## Work instructions
Go through the data and copy each line where the word "doubtful" shows up.

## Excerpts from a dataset
-- -- --

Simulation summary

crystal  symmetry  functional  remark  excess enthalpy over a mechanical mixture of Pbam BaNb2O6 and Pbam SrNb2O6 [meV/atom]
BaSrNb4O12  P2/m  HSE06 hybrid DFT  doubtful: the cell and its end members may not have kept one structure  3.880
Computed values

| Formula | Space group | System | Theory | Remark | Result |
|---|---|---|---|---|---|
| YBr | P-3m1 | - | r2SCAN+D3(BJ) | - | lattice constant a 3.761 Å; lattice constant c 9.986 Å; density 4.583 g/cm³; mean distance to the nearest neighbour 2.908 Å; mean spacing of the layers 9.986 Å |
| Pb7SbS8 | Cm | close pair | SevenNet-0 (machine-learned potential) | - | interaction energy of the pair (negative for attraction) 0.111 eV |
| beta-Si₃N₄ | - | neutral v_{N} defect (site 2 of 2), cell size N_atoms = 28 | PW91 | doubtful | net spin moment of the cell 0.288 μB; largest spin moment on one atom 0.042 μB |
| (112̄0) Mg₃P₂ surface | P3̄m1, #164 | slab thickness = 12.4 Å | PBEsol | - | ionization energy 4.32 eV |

-- -- --

## Answer to this task
BaSrNb4O12  P2/m  HSE06 hybrid DFT  doubtful: the cell and its end members may not have kept one structure  3.880
| beta-Si₃N₄ | - | neutral v_{N} defect (site 2 of 2), cell size N_atoms = 28 | PW91 | doubtful | net spin moment of the cell 0.288 μB; largest spin moment on one atom 0.042 μB |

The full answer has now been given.